--- What is expected ---
In the entries below, the word "unit" appears on some lines. Copy each of those lines.

--- Extracted entries ---
Simulation summary

Formula; Space group; Case; Theory; Remark; Result; experimental value
Pt3SSe5; P3m1; -; PBE+D3(BJ); -; "a-axis length 3.740 Å; c lattice constant 14.35 Å"; -
CuZrHf; I4mm; (100) surface, t_film = 7.9 Å; PBE; -; electronic density of states near the Fermi level (within about 0.2 eV) 0.978 states/eV per atom; -
LaNaO2; R-3m; -; PBEsol; -; "a-axis length 3.648 Å; c lattice constant 16.58 Å; crystal density 5.053 g cm⁻³; average nearest-neighbor distance ⟨d_NN⟩ 2.474 Å; closest atom–atom distance 2.425 Å"; -
InBP2; P3m1; -; r2SCAN+SOC; -; electronic density of states near the Fermi level (within about 0.2 eV) 0.060 states/eV per atom; -
ScMgSe2I; I-4m2; -; PBEsol; -; "a-axis length 4.262 Å; c lattice constant 15.91 Å"; -
WMo4; Fmmm; -; PBE; -; electronic density of states near the Fermi level (within about 0.2 eV) 0.587 states/eV per atom; -
TaMoS2Se2; P-6m2; Fe substituting for Ta, 1 in 4; r2SCAN+D3(BJ); -; substitution energy E_sub 2.5 eV; -
2H-WTe2; P63/mmc; sheet, 2 layers; rVV10; -; m_e* 0.32 m0; -
PbCaB4C4; I422; -; PBEsol; -; K_0 131 GPa; -
AlLi; -; (110) film, about 11 Å thick, with cadmium in place of the outermost lithium; r²SCAN; -; E_vac − E_F 3.8 eV; -
ordered Ta0.5Nb0.5P2; Cm; -; PBEsol; -; K_0 172 GPa; -
Bi2BaCl8; C2/m; -; AM05; -; orientationally averaged effective hole mass (harmonic average) 1.228 m0; -
TaSiC2; P3m1; C-site As (site 1 of 6), site fraction 1/24; r²SCAN; -; substitution energy E_sub 1.6 eV; -
Ta4NbVC2N4; P3m1; -; MACE-MPA-0 (machine-learned potential); -; mean atomic volume 11 Å³/atom; -
Sb3GaSe2Te4; -; neutral Te vacancy (site 2 of 4) in a sheet, 20-atom cell, from the pure elements; PBE; -; formation energy 0.9 eV; -
WSiC2; P63mc; Al substituting for Si, 1 in 8; PBE; doubtful: it includes the strain energy of another functional's geometry; substitution energy E_sub 0.1 eV; -
ordered TaSe0.5S1.5; -; sheet; PBEsol; doubtful; electronic density of states near the Fermi level (within about 0.4 eV) 0.597 states/eV per atom; -
zinc-blende AlAs; -; (110) surface, t_film = 8.1 Å; vdW-DF-C09; -; E_vac − E_VBM 5.3 eV; AlAs (F-43m): ionisation energy = 6 eV
Ge2SiN4; P21/m; (010) surface, t_film = 6.1 Å; HSE06@PBE; -; calculated smallest valence-to-conduction band gap at the same k-point 2.502 eV; -
La2ScAlO6; R-3; -; vdW-DF-C09; -; orientationally averaged effective hole mass (harmonic average) 0.985 m0; -
ScLaSb; I4/mmm; (100) surface, t_film = 4.5 Å; PBEsol; -; E_vac − E_F 3.1 eV; -
InGaAl4As4Sb2; Cm; -; PBEsol; -; "Ga–neighbour distance averaged over the 4 closest atoms 2.550 Å; In–neighbour distance averaged over the 4 closest atoms 2.686 Å"; -
In2GeSiO7; Cm; neutral native In interstitial, 33-atom supercell, elemental reference states; PBEsol; -; formation energy 3.3 eV; -
Cu7Pd; Pmmm; -; MACE-MPA-0 (machine-learned potential); -; K_0 137 GPa; -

Calculated properties

Compound  Symmetry  Functional  Formation energy [eV/atom]
Cd$_2$Ge$_2$P$_3$Sb  C2, no. 5  PET-OMat-S+D3(BJ) (machine-learned potential)  0.00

DFT results

compound, case, functional, partial charge of the reacting Ti atom at the transition state from Bader analysis [e], partial charge of the reacting N atom at the transition state from Bader analysis [e]
bare TiN(100) surface, "reaction H2 → H* + H* (with one H going to the surface's N), 1.16 nm² surface unit cell", r2SCAN+rVV10, 1.86, -1.73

First-principles data

## InSn2Br5 in I4/mcm
r²SCAN+rVV10 results
formation energy per atom: -0.81 eV atom⁻¹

formula	space group	case	method	remark	result	measured
Ta4NiCu3Al4	Amm2	at 10 GPa	MACE-MPA-0 (machine-learned potential)	-	atomic volume 13.8 Å³ per atom	-
Ca3NbAu4	P4/mmm	-	HISS	-	DOS within ~0.2 eV of E_F 0.586 states/eV per atom	-
TaW2Cu	Fm-3m	-	PBEsol+DMFT	-	maximum long-time d-shell magnetic moment in the paramagnetic phase 0.009 Bohr magnetons; largest instantaneous d-electron local moment 0.515 Bohr magnetons; quasiparticle mass enhancement factor m*/m_b 1.002	-
thortveitite-type indium digermanate	-	-3.6% biaxial strain in the (100) plane	TM	doubtful: the cell may not be fully relaxed	theoretical direct gap E_g,dir 2.052 eV	unstrained In2Ge2O7 (C2/m): band gap = 4.43 eV
ScPt6Ag	P4/mmm	-	DFT-HSE06	-	atomic volume 15.6 Å³ per atom	-
C6H12N2S4Sn	C2/c	-	DFT-HSE06	-	theoretical direct gap E_g,dir 3.837 eV; directionally averaged hole effective mass (harmonic mean) 2.165 m0	-
NaHgSe	C2/m	-	DFT-HSE06	-	theoretical VBM–CBM gap 1.92 eV	-
Al3B3Sb4As2	P3m1	-0.8% biaxial strain in the (0001) plane	DFT-r2SCAN	-	atomic volume 21.6 Å³ per atom	-
PtCo2Cu2Al5	C2/m	-	DFT-r2SCAN	-	DOS within ~0.2 eV of E_F 0.354 states/eV per atom	-
Sr4TiGeO8	Cmmm	on the lattice of Sr4SiGeO8	LAK	doubtful	conduction-band effective mass 1.70 m0	-
V8CrMo3	C2/m	+1.5% biaxial strain in the (100) plane, other dimensions held	PET-MAD-S 1.6 (machine-learned potential)	-	strain energy 7.284 meV/atom; ⟨σ_∥⟩ (tension positive) 5.592 GPa	-
Bi4As2Te3	P-3m1	-	rVV10	doubtful: the gap is so narrow that the bands may be crossed or inverted	theoretical VBM–CBM gap 0.05 eV	-
Sc5SeS4	Immm	-1% uniaxial strain along [100]	DFT-HSE06	-	atomic volume 17.9 Å³ per atom	-
BaGe3Te4	Pm	-0.75% biaxial strain in the (100) plane	B3LYP	-	theoretical direct gap E_g,dir 1.441 eV	-
Ge2H2Cl4	P21/c	-	HSE06+BSE	-	E_b^exc of the direct-exciton ground state 1.606 eV; lowest bright exciton energy 3.833 eV; refractive index n at 589 nm with electron-hole interaction 1.911	-
Bi6O8Se	R-3	-	LAK	doubtful: it includes the strain energy of another functional's geometry	formation energy from the elements -1.25 eV per atom	-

Calculated properties

When Au on the Zn site (AuZn) in Ti3 W1 Zn2 (P4/mmm, no. 123) (sublattice concentration 1/8) is calculated with r²SCAN+rVV10, the substitutional energy is -0.4 eV.

We ran HSE06 on the (010) surface of CuCd2InSe4 (Cm) (10.5 Å film) and found that its ionisation energy is 5.6 eV.

When Al4 Ga3 N7 (C2/m, no. 12) is calculated with r²SCAN+rVV10, the computed widest DOS gap near the Fermi level E_F is 2.779 eV and the computed HOMO-LUMO energy gap ΔE_HL is 2.779 eV.

We ran r2SCAN on the (100) face of Cd2 Hg1 S1 Se2 (I-4m2, no. 119) (thickness t = 6.4 Å) and found that its computed direct band gap is 1.455 eV.

We ran PBEsol on Pd substituting for Cu in TiCu2 (Fd-3m) (1 in 16) and found that its density of electronic states g(E) within roughly 0.4 eV on either side of the Fermi level is 1.112 states/eV per atom, its DOS spin polarization near E_F is 33.76 %, its total magnetization of the cell is 12.85 Bohr magnetons and its maximum local spin moment is 1.170 Bohr magnetons.

When neutral O in an interstitial position (O_i) in Ge1 Hf1 Ti1 (P4/nmm, no. 129) (cell size N_atoms = 24) is calculated with PBEsol, the density of electronic states g(E) within roughly 0.4 eV on either side of the Fermi level is 0.651 states/eV per atom.

We ran GFN1-xTB (tight binding) on Al7P3As4 (Cm) and found that its Voigt–Reuss–Hill shear modulus is 32.77 GPa, its Young's modulus (Voigt–Reuss–Hill average) is 84.85 GPa, its Hill-averaged Poisson ratio is 0.295 and its hardness (Vickers, empirical estimate) is 4.949 GPa.

We ran r2SCAN on Br1 Cs1 Hg1 I2 (P21/m, no. 11) and found that its conduction-band effective mass is 0.57 m_0.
[DFT-r2SCAN] Mo (space group Im-3m), free-standing 0.73 nm thick (111) film, slab of 8 atomic layers, ordered H adlayer (5.8 atoms/nm²) on the top surface (remark: not checked against measurements): adsorption energy per H atom (against ½ H2, negative if bound, without zero-point energy) = -0.84 eV
[DFT-r2SCAN] MoSi2 (space group I4/mmm), free-standing 0.68 nm thick (110) film, slab of 3 atomic layers, ordered H adlayer (5.6 atoms/nm²) on the top surface (remark: not checked against measurements): adsorption energy per H atom (against ½ H2, negative if bound, without zero-point energy) = -0.11 eV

Task: estimate the r²SCAN result for PaCo2Si2 (space group I4/mmm, tetragonal).
Answer: volume 14.7 Å³ per atom

Q: What does HSE give for ThNBr (space group P4/nmm, tetragonal)?
A: The calculated energy band gap is 3.51 eV.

We ran PBEsol on r²SCAN+rVV10 geometries on a polar o-phase (Pca21) HfO2 (001) film with 6 layers of metal ions and vacuum on both sides (polar axis c, with 1 × (F⁻ added on the positive face and O replaced by F on the negative face) per 26 Å² cell) (remark: not checked against measurements) and found that its surface energy σ (mean of both faces, relative to the crystal and free HF and H2O at 0 K) is 1.11 J m-2, its relative energy (references: monoclinic P21/c bulk, free HF and free H2O, 0 K) is 362.8 meV per cation, its parent-crystal ΔE vs. bulk monoclinic (P21/c) is 60.0 meV per cation and its vacuum-level shift on going from the negatively to the positively polarised face is -0.93 eV.
When a free-standing (001) film of 6 cation layers cut from tetragonal (P42/nmc) Hf0.5Zr0.5O2 (indexed on a 3.6 × 3.6 × 5.2 Å cell, Hf and Zr in alternate planes, with 2 HF taken up on each face per 26 Å² cell) is calculated with r²SCAN on r²SCAN+rVV10 geometries (remark: not checked against measurements; it may have no barrier to the lower form; only metastable), the surface energy σ (mean of both faces, relative to the crystal and free HF at 0 K) is -0.65 J m-2, the ΔE vs. bulk m-phase (P21/c) and free HF at 0 K is -58.8 meV per cation and the adsorption energy per HF relative to the bare film (negative if favorable) is -1.659 eV.
We ran r²SCAN on r²SCAN+rVV10 geometries on a free-standing (-111) film of 5 cation layers cut from monoclinic (P21/c) ZrO2 (with 2 × (O replaced by 2 F) on each face per 44 Å² cell) (remark: not checked against measurements) and found that its surface energy σ (mean of both faces, relative to the crystal and free HF and H2O at 0 K) is -0.34 J m-2, its relative energy (references: monoclinic P21/c bulk, free HF and free H2O, 0 K) is -94.0 meV per cation, its reaction energy ΔE_r of the pristine film with HF, releasing H2O, per O replaced by 2 F (negative if favourable) is -2.049 eV and its unsigned vacuum potential jump ΔV_vac between opposite faces is 0.79 eV.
Computed values

According to r²SCAN with HSE06 band edges, a Ni substitutional on Mg in MgCuAs (P4/nmm) (growth conditions most conducive to defect formation) has an E$_{form}$ at the VBM (q = +1) of 2.10 eV, an E$_{form}$ at the VBM (q = 0) of 1.40 eV, an E$_{form}$ at the VBM (q = -1) of 1.50 eV and an E$_{form}$ at the VBM (q = -2) of 1.60 eV.
At the r2SCAN level, Dy$_{3}$Cu$_{4}$Sn$_{4}$ (1 0 0) (Immm) (Dy$_{3}$Cu$_{4}$Sn$_{4}$ termination above Dy$_{3}$Cu$_{4}$Sn$_{4}$) shows an out-of-plane displacement of outer tin atoms (positive away from the slab centre) of 0.24 Å and an out-of-plane displacement of outer copper atoms (positive away from the slab centre) of -0.25 Å.
At the r2SCAN level, the (001) surface of Pr2Tl (Pmmn) (ending in Tl over Pr) shows a surface energy per unit area of 0.94 J/m2.
According to r²SCAN with HSE06 band edges, a Li substitutional on Zn in Sr$_{2}$Zn$_{2}$O$_{2}$SeS (P3m1) (1c (2/3, 1/3, 0.26), at the chemical potentials most favorable to the defect) (remark: further charges may be stable) has an E$_{form}$ at the VBM (q = 0) of 1.43 eV and an E$_{form}$ at the VBM (q = -1) of 1.83 eV.
According to r²SCAN with HSE06 band edges, a Tm substitutional on In in In$_{2}$SnO$_{5}$ (Cmcm) (growth conditions most conducive to defect formation) has an E$_{form}$ at the VBM (q = 0) of 0.18 eV.
According to r²SCAN+rVV10 with HSE06 band edges, an Al substitutional on Mg in Mg$_{2}$Cd$_{3}$TeS$_{4}$ (I-4m2) (growth conditions most conducive to defect formation) has an E$_{form}$ at the VBM (q = +1) of -0.94 eV and an E$_{form}$ at the VBM (q = 0) of 0.79 eV.
According to r²SCAN with HSE06 band edges, P on S's site in Ga2S3 (Imm2) (site 4d at 0 0.33 0.24, in the growth that favours it most) (remark: further charges may be stable) has an E$_{form}$ at the VBM (q = 0) of 1.36 eV and an E$_{form}$ at the VBM (q = -1) of 1.87 eV.
According to HSE06, 3R-AgScO$_{2}$ (01-15) (half a plane of Ag termination above O, from the bulk band edges) has an electron affinity (EA) of 2.06 eV.
At the HSE06 level, the (10-11) surface of Sr3Mg2Cu2P4 (P-3m1) (ending in Cu over P, Sr, Mg and P, from the bulk band edges) shows an electron affinity (EA) of 2.39 eV.
According to r²SCAN with HSE06 band edges, N on Se's site in PtSnSe (Pca21) (in the growth that favours it most) has an E$_{form}$ at the VBM (q = +2) of 5.09 eV, an E$_{form}$ at the VBM (q = +1) of 4.76 eV, an E$_{form}$ at the VBM (q = 0) of 4.30 eV and an E$_{form}$ at the VBM (q = -1) of 4.69 eV.
According to r²SCAN+rVV10, a configurationally random alloy of Hf$_{0.619}$W$_{0.381}$Se$_{2}$ (P-3m1) has an avg. NN spacing (Hf–Se) of 2.65 Å and an avg. NN spacing (W–Se) of 2.59 Å.
At the r2SCAN level, CoBe$_{5}$ (1 0 0) (F-43m) (2 Be termination above Co) shows an electron work function of 4.70 eV.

--- Result below ---
bare TiN(100) surface, "reaction H2 → H* + H* (with one H going to the surface's N), 1.16 nm² surface unit cell", r2SCAN+rVV10, 1.86, -1.73
At the r2SCAN level, the (001) surface of Pr2Tl (Pmmn) (ending in Tl over Pr) shows a surface energy per unit area of 0.94 J/m2.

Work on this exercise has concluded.